What the task asks ▸
Only the line with "(at 589 nm) |" and the lines after it, through the end of the material, belong in the answer; repeat them exactly.
+++ Source material +++
Simulation summary

| compound | space group | method | index of refraction | optical birefringence | lab value |
|---|---|---|---|---|---|
| Na2ThTi3O9 | Pnma | r²SCAN, of the electrons alone, at long wavelengths | 2.284 | 0.112 | - |
| LuZrF7 | P21 | r²SCAN, of the electrons alone, at long wavelengths | 1.506 | 0.012 | - |
| Pb2ScTaO6 | R3 | r²SCAN, of the electrons alone, at long wavelengths | 2.390 | 0.039 | Pb2ScTaO6 (perovskite): refractive index = 2.443 (single crystal, at 700 nm, prism critical angle) |
| BaBeF4 | Pnma | r²SCAN, of the electrons alone, at long wavelengths | 1.485 | 0.014 | BaBeF4 (phase not stated): refractive index = 1.461 (at 589 nm, greatest principal value) |
| LiNdTi2O6 | Pmc21 | PBEsol, of the electrons alone, at long wavelengths | 2.388 | 0.094 | - |
| B2O3 | R3 | r²SCAN, of the electrons alone, at long wavelengths | 1.472 | 0.105 | B2O3 (amorphous): refractive index = 1.48; B2O3 (hexagonal, P3121): size of the birefringence = 0.033 |
| Rb2Na3(CN2)2(N3) | Fmmm | PBEsol, of the electrons alone, at long wavelengths | 1.699 | 0.092 | - |
| Na2Be(N3)N | P21/c | r²SCAN, of the electrons alone, at long wavelengths | 1.766 | 0.201 | - |
| BaSr2TiO5 | Immm | r²SCAN, of the electrons alone, at long wavelengths | 2.073 | 0.075 | - |
| Li2SeO4·H2O | P21 | r²SCAN, of the electrons alone, at long wavelengths | 1.531 | 0.038 | - |
| K2ZnOsO6 | Fm-3m | r²SCAN, of the electrons alone, at long wavelengths | 2.268 | 0.000 | - |
| SrZn2N2 | P-3m1 | r²SCAN, of the electrons alone, at long wavelengths | 2.712 | 0.017 | - |
| β-Ca2SiO4 | - | r²SCAN, of the electrons alone, at long wavelengths | 1.760 | 0.027 | refractive index = 1.715 (β (larnite), at 589 nm), size of the birefringence = 0.023 (larnite, at 589 nm) |
| K2Zr(BO3)2 | R-3m | r²SCAN, of the electrons alone, at long wavelengths | 1.744 | 0.167 | - |
| Ba2AlTaO6 | Fm-3m | r²SCAN, of the electrons alone, at long wavelengths | 2.077 | 0.000 | - |
| ZnSiO3 ilmenite | - | r²SCAN, of the electrons alone, at long wavelengths | 1.881 | 0.025 | ZnSiO3 (amorphous): refractive index = 1.65 (at 589 nm) |
| ABW-type RbAlSiO4 | - | r²SCAN, of the electrons alone, at long wavelengths | 1.544 | 0.005 | refractive index = 1.53 (at 589 nm, in the basal plane) |
| AgScS2 | R3m | r²SCAN, of the electrons alone, at long wavelengths | 2.728 | 0.082 | - |
| LiNbMoO6 | R3 | r²SCAN, of the electrons alone, at long wavelengths | 2.285 | 0.122 | - |
| Li2PbF4 | I422 | r²SCAN, of the electrons alone, at long wavelengths | 1.642 | 0.079 | - |
| LuGaF6 | Fm-3m | r²SCAN, of the electrons alone, at long wavelengths | 1.413 | 0.000 | - |
| Cu2BeHfTe4 | P-42m | r²SCAN, of the electrons alone | 2.779 | 0.030 | - |
| NaLiZrF6 | P-31m | r²SCAN, of the electrons alone, at long wavelengths | 1.464 | 0.005 | - |
| ThGeMoO7 | R3m | r²SCAN, of the electrons alone, at long wavelengths | 1.615 | 0.006 | - |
+++
Expected answer ▸
| ZnSiO3 ilmenite | - | r²SCAN, of the electrons alone, at long wavelengths | 1.881 | 0.025 | ZnSiO3 (amorphous): refractive index = 1.65 (at 589 nm) |
| ABW-type RbAlSiO4 | - | r²SCAN, of the electrons alone, at long wavelengths | 1.544 | 0.005 | refractive index = 1.53 (at 589 nm, in the basal plane) |
| AgScS2 | R3m | r²SCAN, of the electrons alone, at long wavelengths | 2.728 | 0.082 | - |
| LiNbMoO6 | R3 | r²SCAN, of the electrons alone, at long wavelengths | 2.285 | 0.122 | - |
| Li2PbF4 | I422 | r²SCAN, of the electrons alone, at long wavelengths | 1.642 | 0.079 | - |
| LuGaF6 | Fm-3m | r²SCAN, of the electrons alone, at long wavelengths | 1.413 | 0.000 | - |
| Cu2BeHfTe4 | P-42m | r²SCAN, of the electrons alone | 2.779 | 0.030 | - |
| NaLiZrF6 | P-31m | r²SCAN, of the electrons alone, at long wavelengths | 1.464 | 0.005 | - |
| ThGeMoO7 | R3m | r²SCAN, of the electrons alone, at long wavelengths | 1.615 | 0.006 | - |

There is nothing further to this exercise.